(What to do) In the records that follow, find the line with "Answer: highest polar longitudinal frequency 711"; from there, retype every line exactly through the line with "Task: estimate the ML-r2SCAN meta-GGA result for Be20PoS19", which also belongs to the answer.
Data listing section start
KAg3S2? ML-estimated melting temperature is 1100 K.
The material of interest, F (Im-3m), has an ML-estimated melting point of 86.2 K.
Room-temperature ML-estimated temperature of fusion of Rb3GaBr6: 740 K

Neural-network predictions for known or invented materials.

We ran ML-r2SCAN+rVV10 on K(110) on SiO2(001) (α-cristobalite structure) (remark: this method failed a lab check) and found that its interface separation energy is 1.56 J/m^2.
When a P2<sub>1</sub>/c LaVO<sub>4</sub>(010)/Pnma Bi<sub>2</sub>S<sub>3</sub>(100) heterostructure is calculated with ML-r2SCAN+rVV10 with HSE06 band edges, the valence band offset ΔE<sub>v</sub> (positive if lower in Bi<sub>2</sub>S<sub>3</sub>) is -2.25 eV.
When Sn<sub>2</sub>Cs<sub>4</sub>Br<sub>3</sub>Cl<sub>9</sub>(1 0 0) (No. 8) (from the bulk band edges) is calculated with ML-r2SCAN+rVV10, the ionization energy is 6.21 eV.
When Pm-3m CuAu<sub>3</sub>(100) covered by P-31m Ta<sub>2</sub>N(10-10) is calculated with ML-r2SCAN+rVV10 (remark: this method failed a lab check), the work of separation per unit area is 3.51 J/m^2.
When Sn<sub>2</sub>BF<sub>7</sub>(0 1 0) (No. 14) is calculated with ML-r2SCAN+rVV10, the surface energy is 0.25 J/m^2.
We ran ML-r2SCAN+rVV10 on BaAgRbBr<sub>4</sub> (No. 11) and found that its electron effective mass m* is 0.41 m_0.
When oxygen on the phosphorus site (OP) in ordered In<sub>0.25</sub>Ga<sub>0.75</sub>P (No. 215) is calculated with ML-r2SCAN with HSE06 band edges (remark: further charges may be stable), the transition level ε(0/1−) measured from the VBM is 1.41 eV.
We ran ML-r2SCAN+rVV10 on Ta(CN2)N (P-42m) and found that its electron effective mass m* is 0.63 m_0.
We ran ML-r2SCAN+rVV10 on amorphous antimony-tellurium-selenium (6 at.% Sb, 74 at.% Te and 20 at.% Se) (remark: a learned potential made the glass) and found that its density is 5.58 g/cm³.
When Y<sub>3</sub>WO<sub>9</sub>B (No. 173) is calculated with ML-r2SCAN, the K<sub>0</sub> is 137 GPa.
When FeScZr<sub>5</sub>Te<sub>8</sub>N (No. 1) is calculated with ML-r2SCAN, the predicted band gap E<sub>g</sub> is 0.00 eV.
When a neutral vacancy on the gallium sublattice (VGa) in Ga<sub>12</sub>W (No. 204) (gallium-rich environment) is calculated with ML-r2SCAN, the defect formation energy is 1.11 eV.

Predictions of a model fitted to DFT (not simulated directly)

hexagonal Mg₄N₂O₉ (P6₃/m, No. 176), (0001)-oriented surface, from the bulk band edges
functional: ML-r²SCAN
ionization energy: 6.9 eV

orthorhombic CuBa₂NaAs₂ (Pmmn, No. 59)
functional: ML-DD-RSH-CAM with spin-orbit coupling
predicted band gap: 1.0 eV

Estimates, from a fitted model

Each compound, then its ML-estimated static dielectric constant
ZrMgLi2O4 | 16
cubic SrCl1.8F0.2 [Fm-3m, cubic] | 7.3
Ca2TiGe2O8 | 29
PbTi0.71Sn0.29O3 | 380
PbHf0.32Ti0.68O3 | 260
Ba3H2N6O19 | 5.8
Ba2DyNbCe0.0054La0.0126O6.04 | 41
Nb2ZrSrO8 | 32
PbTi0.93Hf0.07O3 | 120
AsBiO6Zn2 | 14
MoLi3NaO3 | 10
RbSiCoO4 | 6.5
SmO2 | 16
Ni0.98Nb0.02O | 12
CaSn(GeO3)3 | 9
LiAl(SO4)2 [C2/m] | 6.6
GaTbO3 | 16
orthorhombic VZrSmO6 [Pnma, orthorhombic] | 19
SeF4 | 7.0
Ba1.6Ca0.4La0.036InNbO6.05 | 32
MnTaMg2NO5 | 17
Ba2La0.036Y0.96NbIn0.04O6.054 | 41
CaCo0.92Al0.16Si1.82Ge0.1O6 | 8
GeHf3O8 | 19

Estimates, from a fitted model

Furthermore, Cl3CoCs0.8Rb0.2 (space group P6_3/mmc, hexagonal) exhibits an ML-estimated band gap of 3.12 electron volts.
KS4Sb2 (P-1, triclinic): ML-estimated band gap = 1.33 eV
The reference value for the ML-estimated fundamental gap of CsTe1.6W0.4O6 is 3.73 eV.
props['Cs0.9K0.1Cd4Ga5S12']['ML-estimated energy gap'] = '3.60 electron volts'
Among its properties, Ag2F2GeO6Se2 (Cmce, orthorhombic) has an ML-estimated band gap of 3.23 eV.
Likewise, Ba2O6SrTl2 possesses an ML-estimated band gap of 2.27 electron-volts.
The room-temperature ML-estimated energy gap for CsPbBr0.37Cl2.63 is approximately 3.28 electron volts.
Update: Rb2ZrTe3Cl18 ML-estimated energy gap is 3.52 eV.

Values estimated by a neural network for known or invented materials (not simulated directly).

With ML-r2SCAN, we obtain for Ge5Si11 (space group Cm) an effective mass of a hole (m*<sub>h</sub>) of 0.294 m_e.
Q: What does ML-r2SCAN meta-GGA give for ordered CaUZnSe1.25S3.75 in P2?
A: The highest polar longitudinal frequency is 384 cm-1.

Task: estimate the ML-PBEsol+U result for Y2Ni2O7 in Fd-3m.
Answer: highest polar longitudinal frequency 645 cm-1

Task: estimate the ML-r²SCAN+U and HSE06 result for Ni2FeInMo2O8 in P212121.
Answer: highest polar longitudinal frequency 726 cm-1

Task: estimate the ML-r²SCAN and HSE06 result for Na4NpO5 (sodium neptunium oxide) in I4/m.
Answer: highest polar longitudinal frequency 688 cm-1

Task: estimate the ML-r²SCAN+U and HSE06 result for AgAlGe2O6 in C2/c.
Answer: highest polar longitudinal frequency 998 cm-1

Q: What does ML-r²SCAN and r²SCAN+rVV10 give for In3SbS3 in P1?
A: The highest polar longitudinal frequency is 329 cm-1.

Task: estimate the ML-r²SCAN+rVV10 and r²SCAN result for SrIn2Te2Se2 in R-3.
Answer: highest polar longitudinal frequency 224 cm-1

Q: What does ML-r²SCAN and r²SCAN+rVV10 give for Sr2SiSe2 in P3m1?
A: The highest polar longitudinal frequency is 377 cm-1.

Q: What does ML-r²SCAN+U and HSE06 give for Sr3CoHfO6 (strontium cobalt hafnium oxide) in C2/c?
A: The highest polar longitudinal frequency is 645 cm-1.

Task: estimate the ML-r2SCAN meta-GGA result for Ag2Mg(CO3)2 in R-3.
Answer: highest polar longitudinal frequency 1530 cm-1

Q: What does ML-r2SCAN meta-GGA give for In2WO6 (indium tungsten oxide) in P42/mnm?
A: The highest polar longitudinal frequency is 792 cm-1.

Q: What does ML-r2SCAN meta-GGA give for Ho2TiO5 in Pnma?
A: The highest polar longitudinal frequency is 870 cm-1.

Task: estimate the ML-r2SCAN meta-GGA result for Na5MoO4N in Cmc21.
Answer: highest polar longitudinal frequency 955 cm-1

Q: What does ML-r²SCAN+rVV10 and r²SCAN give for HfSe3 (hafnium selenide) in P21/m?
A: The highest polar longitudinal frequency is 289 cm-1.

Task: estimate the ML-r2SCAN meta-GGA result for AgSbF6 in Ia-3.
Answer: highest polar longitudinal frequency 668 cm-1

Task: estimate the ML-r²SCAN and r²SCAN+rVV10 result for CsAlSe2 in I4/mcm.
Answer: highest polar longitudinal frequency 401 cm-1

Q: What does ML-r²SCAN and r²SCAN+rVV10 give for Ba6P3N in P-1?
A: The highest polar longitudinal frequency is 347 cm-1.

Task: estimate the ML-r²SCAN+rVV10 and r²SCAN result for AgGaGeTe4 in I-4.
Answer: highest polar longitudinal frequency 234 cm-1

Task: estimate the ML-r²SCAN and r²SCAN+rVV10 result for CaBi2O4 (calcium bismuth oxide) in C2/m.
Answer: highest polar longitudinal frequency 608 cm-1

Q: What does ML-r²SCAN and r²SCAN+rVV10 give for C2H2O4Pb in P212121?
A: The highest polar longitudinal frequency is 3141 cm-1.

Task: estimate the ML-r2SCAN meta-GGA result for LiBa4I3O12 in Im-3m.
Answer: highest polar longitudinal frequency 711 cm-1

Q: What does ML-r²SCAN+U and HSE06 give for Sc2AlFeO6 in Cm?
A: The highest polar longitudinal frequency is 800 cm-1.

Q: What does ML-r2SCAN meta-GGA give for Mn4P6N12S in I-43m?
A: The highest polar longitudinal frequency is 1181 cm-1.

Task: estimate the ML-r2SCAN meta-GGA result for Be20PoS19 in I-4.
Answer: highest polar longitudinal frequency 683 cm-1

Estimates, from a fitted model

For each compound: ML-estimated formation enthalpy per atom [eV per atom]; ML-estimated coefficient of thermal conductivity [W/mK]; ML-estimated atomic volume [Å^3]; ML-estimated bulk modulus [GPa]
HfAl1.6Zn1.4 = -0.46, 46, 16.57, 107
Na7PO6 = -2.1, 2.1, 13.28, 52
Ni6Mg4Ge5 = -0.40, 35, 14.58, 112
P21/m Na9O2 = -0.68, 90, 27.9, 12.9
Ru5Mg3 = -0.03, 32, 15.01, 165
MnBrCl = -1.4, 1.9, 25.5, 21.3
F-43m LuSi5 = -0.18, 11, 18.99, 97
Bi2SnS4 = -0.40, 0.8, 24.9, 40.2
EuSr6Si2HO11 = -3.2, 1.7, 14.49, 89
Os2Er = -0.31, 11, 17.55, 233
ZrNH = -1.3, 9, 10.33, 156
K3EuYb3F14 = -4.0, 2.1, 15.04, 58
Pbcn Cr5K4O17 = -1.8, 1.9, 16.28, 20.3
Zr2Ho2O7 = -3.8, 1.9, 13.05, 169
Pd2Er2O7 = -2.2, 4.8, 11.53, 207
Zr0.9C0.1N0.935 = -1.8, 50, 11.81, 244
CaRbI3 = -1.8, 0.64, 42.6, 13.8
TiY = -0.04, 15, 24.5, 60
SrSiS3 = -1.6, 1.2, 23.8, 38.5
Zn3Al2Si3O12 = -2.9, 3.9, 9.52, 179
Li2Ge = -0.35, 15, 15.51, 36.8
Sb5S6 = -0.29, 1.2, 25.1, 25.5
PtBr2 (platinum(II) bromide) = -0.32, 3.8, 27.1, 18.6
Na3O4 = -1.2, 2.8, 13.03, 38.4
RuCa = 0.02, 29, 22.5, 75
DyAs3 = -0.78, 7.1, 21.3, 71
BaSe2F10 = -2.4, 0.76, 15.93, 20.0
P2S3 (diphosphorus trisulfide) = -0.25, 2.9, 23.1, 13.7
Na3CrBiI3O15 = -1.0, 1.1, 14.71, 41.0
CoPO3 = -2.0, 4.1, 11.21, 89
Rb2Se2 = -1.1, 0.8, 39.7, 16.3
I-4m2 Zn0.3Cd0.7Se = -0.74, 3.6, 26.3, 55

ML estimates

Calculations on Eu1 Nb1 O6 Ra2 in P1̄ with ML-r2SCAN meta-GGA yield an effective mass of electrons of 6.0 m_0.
Data listing section end
(Reply)
Answer: highest polar longitudinal frequency 711 cm-1

Q: What does ML-r²SCAN+U and HSE06 give for Sc2AlFeO6 in Cm?
A: The highest polar longitudinal frequency is 800 cm-1.

Q: What does ML-r2SCAN meta-GGA give for Mn4P6N12S in I-43m?
A: The highest polar longitudinal frequency is 1181 cm-1.

Task: estimate the ML-r2SCAN meta-GGA result for Be20PoS19 in I-4.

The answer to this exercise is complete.